* [Try it] Every line below that holds the word "enthalpy" must be listed.

Collected data entries
__________________________________________________
Within ML-r2SCAN+rVV10, Ba2Y2S5 (Cm) is found to have a formation energy per atom of -2.45 eV/atom.

The (102) surface of SnCdLi2S4 (I-42m) was studied in an ML model of the study of adsorption in HSE06 (starting from r2SCAN+rVV10's structures), where its S adsorption energy (HSE06) equals 0.62 eV.

InN(10-10) (P63mc)/CuGaS2(101) (I-42d) was studied in ML-r2SCAN+rVV10 with HSE06 band edges, where its valence-band edge of the film above that of the substrate equals -0.40 eV.

A dilute Cu solute in Sn (I41/amd) was studied in ML-DFT-r2SCAN, where its E_sol relative to the pure solute element equals 0.75 eV.

the junction between Ga0.5In0.5As and In0.875Al0.125As0.1875P0.8125 (substrate: GaSb(001)) was studied in ML-HSE06+SOC (remark: this method failed a lab check), where its valence-band edge of the first layer above that of the second layer equals 0.35 eV.

Within ML-DD-RSH-CAM, a Sn-for-In substitution in In2SrO4 (P21/m) (remark: further charges may be stable) is found to have a (1+/0) level relative to the valence band maximum of 5.07 eV.

Within ML-r2SCAN with HSE06 band edges, a Si-for-In substitution in ordered In1.5Ga0.5O3 (R-3) (remark: further charges may be stable) is found to have a (1+/0) level relative to the valence band maximum of 2.96 eV.

Within ML-DFT-r2SCAN, the (100) surface of Ga4TaZr (C2/m) is found to have a surface energy σ of 1.41 J/m2.

a-Ba0.53Si0.47OxNy (N/(N+O) = 0.48) was studied in ML-r2SCAN+rVV10 (remark: a learned potential made the glass), where its mass density equals 4.58 g cm⁻³.

Within ML-DFT-r2SCAN, HfK2F6 (P-3m1) is found to have a predicted band gap of 7.71 eV.

Ba2YCl7 (P21) was studied in ML-r2SCAN+rVV10, where its mh equals 6.0 m_e.

Within ML-DFT-r2SCAN, La3Mg5Sn3Au10 (I-4m2) is found to have a bulk modulus B0 of 84 GPa.

Within ML-r2SCAN+rVV10, 1L-MoSi2N4 in contact with RuO2(110) is found to have an unrelaxed work of separation W_sep of 0.39 J/m2.

the junction between InP0.5625As0.4375 and InP0.0625As0.9375 (substrate: InAs0.75P0.25(001)) was studied in ML-HSE06+SOC (remark: this method failed a lab check), where its valence-band edge of the first layer above that of the second layer equals -0.18 eV.

Within ML-DFT-r2SCAN, a neutral Mg vacancy in Mg2CdS3 (Fdd2) (Mg-rich) is found to have an E_form of 6.18 eV.

Within ML-DFT-r2SCAN, the (110) surface of Ga2ZnGeN4 (Pmn21) is found to have an E_vac − E_VBM of 5.82 eV.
Surrogate-model predictions for real and hypothetical materials (not first-principles results)

[ML-r2SCAN meta-GGA] Cs2SeO4(100) (No. 62): filled surface states above valence top = 0.358 eV
[ML-r2SCAN+rVV10] Zn4In3Te2S3 (No. 1), 300 K: median speed (heat carriers) = 1.74 km/s
[ML-r2SCAN meta-GGA] Y8Sn5Bi (No. 82): states at Fermi level with spin-orbit coupling = 0.601 per eV per atom
[ML-r2SCAN meta-GGA] TaCo4Mg3 (No. 139): universal anisotropy index = 0.33
[ML-r2SCAN meta-GGA] C13H13F2ClRb2 (No. 2): r2SCAN gap without the coupling = 4.46 eV
[ML-r2SCAN meta-GGA] CuZr2S4 (No. 227): zero point energy = 38.6 meV/atom
[ML-r2SCAN+rVV10] C16H16CdN6O8 (P-1): estimated least direct gap = 2.95 eV
[ML-r2SCAN meta-GGA] TaV2Ru3 (No. 123): elastic constant (C11) = 407 GPa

ML-DFT (r2SCAN) gives Zn2Hf4N3 (space group P-3m1) an estimated band gap of 0.00 eV.
ML-DFT (r2SCAN) gives a neutral rhodium-site vacancy in MoRh3 (space group Pm-3m) (Rh-rich) a formation energy of 2.32 eV.
ML-DFT (r2SCAN) predicts that La3Te2B2N3 (space group P4/mmm) has a bulk modulus of 72 GPa.
ML-hybrid DFT (HSE06) predicts that P on Se's site in Mg3SSe2 (space group Cc) (remark: further charges may be stable) has a transition level above valence band (0/-1) of 1.53 eV.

Approximate values from a learned model for known or invented materials.

With ML-r²SCAN+U, we obtain for Mg5Cr3O12Cl (space group Pm) an isochoric specific heat at 298 K of 0.77 J/(g K).
With ML-r²SCAN+U, we obtain for Mn3Fe2Mg3O12 (space group Ia-3d) an isochoric specific heat at 298 K of 0.69 J/(g K).
With ML-r2SCAN meta-GGA, we obtain for Ca2BiScO6 (space group R-3) an isochoric specific heat at 298 K of 0.47 J/(g K).
With ML-r2SCAN meta-GGA, we obtain for maleevite (BaSi2B2O8) an isochoric specific heat at 298 K of 0.55 J/(g K).
Calculations on Ca2RaO3 (space group Immm) with ML-r2SCAN meta-GGA yield an isochoric specific heat at 298 K of 0.37 J/(g K).
With ML-r2SCAN meta-GGA, we obtain for fluorite-type YbH2 an isochoric specific heat at 298 K of 0.22 J/(g K).
Calculations on Tm3Cu3Sb4 (space group I-43d) with ML-r2SCAN meta-GGA yield an isochoric specific heat at 298 K of 0.20 J/(g K).
Calculations on Ba2BeTe3 (space group Pnma) with ML-r²SCAN+rVV10 yield an isochoric specific heat at 298 K of 0.21 J/(g K).
With ML-r²SCAN+rVV10, we obtain for BaBe3Po2S2 (space group P21) an isochoric specific heat at 298 K of 0.26 J/(g K).
With ML-r2SCAN meta-GGA, we obtain for K6CaO4 (space group C2/c) an isochoric specific heat at 298 K of 0.75 J/(g K).
Calculations on CdMg2F8 (space group I422) with ML-r2SCAN meta-GGA yield an isochoric specific heat at 298 K of 0.74 J/(g K).
With ML-r2SCAN meta-GGA, we obtain for Li3Ga2AlSe6 (space group I-4) an isochoric specific heat at 298 K of 0.41 J/(g K).
Calculations on LiMg6Cu (space group I4/mmm) with ML-r2SCAN meta-GGA yield an isochoric specific heat at 298 K of 0.86 J/(g K).
Calculations on KTlO2 (space group R-3m) with ML-r2SCAN meta-GGA yield an isochoric specific heat at 298 K of 0.32 J/(g K).
Calculations on AlNbO4 (space group C2/m) with ML-r²SCAN+U yield an isochoric specific heat at 298 K of 0.56 J/(g K).
With ML-r²SCAN+rVV10, we obtain for Ba2MnTe3 (space group P32) an isochoric specific heat at 298 K of 0.21 J/(g K).
With ML-r2SCAN meta-GGA, we obtain for Bi3Ge5PoO15(BO3) (space group P1) an isochoric specific heat at 298 K of 0.34 J/(g K).
With ML-r²SCAN+U, we obtain for RbCrCl4 (space group P21/c) an isochoric specific heat at 298 K of 0.50 J/(g K).
Calculations on Bi2CaMnO6 (space group P-1) with ML-r²SCAN+U yield an isochoric specific heat at 298 K of 0.33 J/(g K).
With ML-r2SCAN meta-GGA, we obtain for GaPd2 (space group P63/mmc) an isochoric specific heat at 298 K of 0.25 J/(g K).
With ML-r2SCAN meta-GGA, we obtain for Sc3TiSb4 (space group Cmmm) an isochoric specific heat at 298 K of 0.28 J/(g K).
Calculations on CsNb5S8 (space group Cm) with ML-r2SCAN meta-GGA yield an isochoric specific heat at 298 K of 0.36 J/(g K).
Calculations on BF3 (space group P-3m1) with ML-r2SCAN meta-GGA yield an isochoric specific heat at 298 K of 0.95 J/(g K).
Calculations on Nd4MnOSe6 (space group P63mc) with ML-r2SCAN meta-GGA yield an isochoric specific heat at 298 K of 0.26 J/(g K).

amorphous SiO2/HfO2 with an oxide layer of 75% Ca and 25% Yb was studied in ML-r²SCAN (remark: a learned potential made the glass; this method failed a lab check; the HfO2 is largely crystalline), where its change in threshold voltage equals -0.74 V.
the amorphous SiO2/HfO2 interface modified by an oxide layer of 75 at.% Sc and 25 at.% Yb on a cation basis was studied in ML-r²SCAN (remark: a learned potential made the glass; this method failed a lab check; the HfO2 is largely crystalline), where its change in threshold voltage equals -0.14 V.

{"formula": "hexagonal Nb₂GaC (0001) on an orthorhombic SrCO₃ (100) substrate", "xc": "ML-r2SCAN+rVV10 with HSE06 band edges", "remark": "this method failed a lab check", "electron barrier height [eV]": 2.0}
Learned estimates of DFT results for materials that may not exist (not first-principles results).

When tetragonal Ag2Au2Cd(310) (P4/mbm) is calculated with ML-DFT (r2SCAN), the work function φ is 4.47 eV.

We ran ML-RPBE on monoclinic Zr2Cu4Al(010) (P21/m) and found that its ΔE_H (RPBE) is -0.78 eV.

When orthorhombic Zr2AlSn3(001) (Amm2) is calculated with an ML model of the study of adsorption in HSE06 (starting from r2SCAN+rVV10's structures), the CO adsorption energy (HSE06) is -1.05 eV.

When CuSnP (R-3m) is calculated with ML-r2SCAN+rVV10, the plasma energy is 5.05 eV.

When tetragonal Na2CuVS4(100) (I-42m) is calculated with ML-DFT (r2SCAN), the E_surf is 0.22 J m⁻².

We ran ML-DFT (r2SCAN) on monoclinic ErCuNi2Ge6 (P2/m) (remark: without LO-TO splitting) and found that its highest optical phonon frequency at Γ is 297 cm⁻¹.

When orthorhombic ZnSeO4(111) (Cmcm) is calculated with ML-r2SCAN+U, the E_surf is 0.50 J m⁻².

We ran ML-r2SCAN+rVV10 on the orthorhombic InGaN2(110) [wurtzite (10-10)]/cubic LaAlO3(110) interface (remark: this method failed a lab check) and found that its work per unit area to separate the interface into two free surfaces is 1.60 J m⁻².

When a-PO2.14N0.24 deposited on monolayer WSe2 is calculated with ML-r2SCAN with hybrid band edges (remark: a learned potential made the glass; this method failed a lab check), the electron tunneling barrier is 1.98 eV.

We ran ML-hybrid DFT (HSE06) on tetragonal Mn2Al3Cu3Ni12Ge3W (P4mm) and found that its predicted energy gap is 0.00 eV.

We ran an ML model of the study of adsorption in HSE06 (starting from r2SCAN+rVV10's structures) on the (100) surface of Ti4CdN6 (P-42m) and found that its CO adsorption energy (HSE06) is -1.24 eV.

When orthorhombic Ge7P6H10IO13 (Pna21) is calculated with ML-hybrid DFT (HSE06), the predicted energy gap is 3.40 eV.

When the neutral Pd vacancy in orthorhombic Al4ZnPd3 (Pmm2) (Pd-rich growth conditions) is calculated with ML-DFT (r2SCAN), the defect formation enthalpy ΔHf is 2.03 eV.

When the AgNbO3–KTaO3 heterointerface, strained to Ba0.5Sr0.5TiO3 (001) is calculated with an ML model of a dielectric-dependent hybrid with spin–orbit coupling (remark: this method failed a lab check), the CBO (second layer relative to the first layer) is 0.64 eV.

We ran ML-HSE06 with spin–orbit coupling on the InxGa1−xAs (x = 0.8125)–In0.1875Al0.8125As0.875Sb0.125 heterointerface, strained to InP (110) (remark: this method failed a lab check) and found that its CBO (second layer relative to the first layer) is 0.93 eV.

When a N dopant on a C site in monoclinic C2ZnSiSe2O2 (C2) is calculated with ML-r2SCAN with HSE06 band edges (remark: further charges may be stable), the (+/0) donor level above the valence band is 0.92 eV.

We ran ML-r2SCAN+rVV10 on trigonal Zr3I2Cl4 (P3m1) and found that its effective mass of a hole (m*h) is 0.67 mₑ.

We ran ML-r2SCAN+U on the (10-14) surface of BeZnCr2Te4O15 (R-3m) and found that its E_surf is 0.68 J m⁻².

We ran ML-DFT (r2SCAN) on tetragonal Ce3Zr2Ti2Al10Pt (I4/mmm) and found that its plasma energy is 2.09 eV.

We ran ML-r2SCAN+U on triclinic Fe12AsO4(PO4)7 (P1) and found that its compression modulus is 94 GPa.

When tetragonal Ca10InNb5O24 (P42/m) is calculated with ML-DFT (r2SCAN), the shear modulus is 70 GPa.

When Ca3Ni2Al2 (Pbcm) is calculated with ML-DFT (r2SCAN), the E_f is -0.32 eV/atom.

When TaSe2/monolayer WSi2N4 is calculated with ML-r2SCAN+rVV10, the work of separation without relaxation is 0.31 J m⁻².

We ran ML-r2SCAN+rVV10 on the Al(111)/ZrO2(100) (polar orthorhombic hafnia structure) interface (remark: this method failed a lab check) and found that its reversible work per unit area to separate the interface into two free surfaces is 1.35 J m⁻².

crystal  symmetry  case  functional  remark  result
La4N3O  Pm-3m, cubic  -  ML-r2SCAN meta-GGA  -  G 73 GPa
C2GaMoNbSn2  P6_3mc, hexagonal  -  ML-r2SCAN meta-GGA  -  estimated VBM–CBM gap 0.0 eV
AgHfP2Se9Y  R-3m, rhombohedral  -  ML-r2SCAN+rVV10  -  estimated VBM–CBM gap 1.1 eV
Hf3Nb6Ti(31-1)  P2_1/m, monoclinic  -  an ML model of the study of adsorption in HSE06+D4 (starting from r2SCAN's structures)  -  HSE06+D4 adsorption energy of hydrogen -1.3 eV
ZrTe2/1L α-In2Se3 (octahedral In down)  -  -  ML-r2SCAN+rVV10 with HSE06 band edges  this method failed a lab check  electron barrier height -0.1 eV
amorphous SiO2/HfO2 with an oxide layer of P  -  -  ML-r2SCAN meta-GGA  a learned potential made the glass; this method failed a lab check; the HfO2 is largely crystalline  threshold-voltage change (ΔV_TH) -0.48 V
AlMo4Se8  F-43m, cubic  -  ML-r2SCAN meta-GGA  without LO-TO splitting  highest Γ-point phonon frequency 381 cm-1
a-As19S81  -  -  an ML model of a learned potential  -  density (d) 2.4 g/cc
HgTi5Zr8  Pmmm, orthorhombic  -  ML-r2SCAN meta-GGA  -  ρ(300 K) 134 μΩ·cm
amorphous In18Zn25Te57  -  -  ML-r2SCAN meta-GGA  a learned potential made the glass  ε_s 18
amorphous 36.1In2O3–38.1SrO–25.9GeO2 (mol%)  -  -  ML-r2SCAN+rVV10  a learned potential made the glass  Young's modulus of elasticity 78 GPa
Ni4Bi3Te2  P-6m2  -  ML-r2SCAN meta-GGA  -  G 19 GPa
GeO5V2(010)  P-1, triclinic  -  ML-r2SCAN meta-GGA  -  surface energy per unit area 1.2 J/m2
Ga10LiNiO16  C222_1, orthorhombic  -  ML-DFT (PBEsol)  -  G 77 GPa
Au2La3Pd  Cmmm, orthorhombic  -  ML-r2SCAN meta-GGA  -  bulk modulus B_0 70 GPa
a-Al2O3 with a MgZn overlayer  -  -  ML-r2SCAN meta-GGA  a learned potential made the glass  unrelaxed interfacial separation energy per unit area 1.6 J/m2
AgBi3S12SbSc3  R3, rhombohedral  -  ML-HSE06 hybrid DFT  -  ε_inf 9
GeRu5(100)  Cmmm, orthorhombic  -  ML-r2SCAN meta-GGA  -  WF 4.8 eV
Ti  P6_3/mmc, hexagonal  Ca in dilute solid solution  ML-r2SCAN meta-GGA  -  solution enthalpy referenced to the pure solute element 2.2 eV
KNaO(110)  P4/nmm, tetragonal  from the bulk band edges  ML-r2SCAN meta-GGA  -  E_vac − E_VBM 2.7 eV
monolayer WSi2N4 on TiN(100)  -  -  ML-r2SCAN+rVV10  -  unrelaxed separation energy per unit area 0.5 J/m2
amorphous Si53Ge39Y8 oxide  -  -  ML-r2SCAN meta-GGA  a learned potential made the glass  ε_s 5.4
NbCr2 in contact with AlP (001)  -  -  ML-r2SCAN meta-GGA  -  interface energy 0.8 J/m2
Estimates, from a fitted model

For each compound: ML-estimated highest Γ-point phonon frequency [meV]; ML-estimated linear thermal expansion coefficient [×10⁻⁶ K⁻¹]
TeNCl 132 28.7
NaMnAlP₂O₈ 152 11.7
RbZn0.8Ca0.2H3 190 29.2
La4O4SeS2 62.7 11.9
LiBH₈O₇ (space group P1̄) 446 28.2
InV0.75Nb0.25O4 116 4.8
Ag₀.₈₅Au₀.₁₅ 20.8 17.8
BaSrPF 34.5 19.4
CaIr0.63Pt0.37O3 84.6 9.8
Ca2CsIO6 91.3 17.2
Ba2CaSi2O7 124 11.4
AgPSeO5 (space group Pbcm) 139 16.6
InTlTi₃S₈ 52.6 14.2
Cs0.75K0.25Sm2Br5 23.5 29.0
Eu₈Mg₃NiH₂₄ 174 18.3
Na2MnH9 249 29.5
Rb₃NbHOF₇ 172 29.4
CaPt₆ 29.1 8.2
NaVOF₄ 121 26.9
CaH2C0.5Mn0.5ClO3 356 17.8
CuSe₂F 40.5 18.0
Gd₄Sr₄Ta₂Cu₂O₁₇ 93.6 10.0
Li₄SnO₄ 86.2 16.1
CeBr 15.1 19.0
Ba₀.₈Hg₀.₂S₂ 54.4 15.4
SrY₀.₇₅La₀.₂₅GaO₄ 88.0 10.0
GdPPt 33.4 10.5
Sn₃PO₄H₃ (space group R3) 277 17.4
CuNiSe₂ 30.3 12.2
K₂Ta₂WO₉ 127 8.4
FeAuN 76.3 10.6
TeS₃ 50.0 27.1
__________________________________________________
* [Output of the task]
When the neutral Pd vacancy in orthorhombic Al4ZnPd3 (Pmm2) (Pd-rich growth conditions) is calculated with ML-DFT (r2SCAN), the defect formation enthalpy ΔHf is 2.03 eV.
Ti  P6_3/mmc, hexagonal  Ca in dilute solid solution  ML-r2SCAN meta-GGA  -  solution enthalpy referenced to the pure solute element 2.2 eV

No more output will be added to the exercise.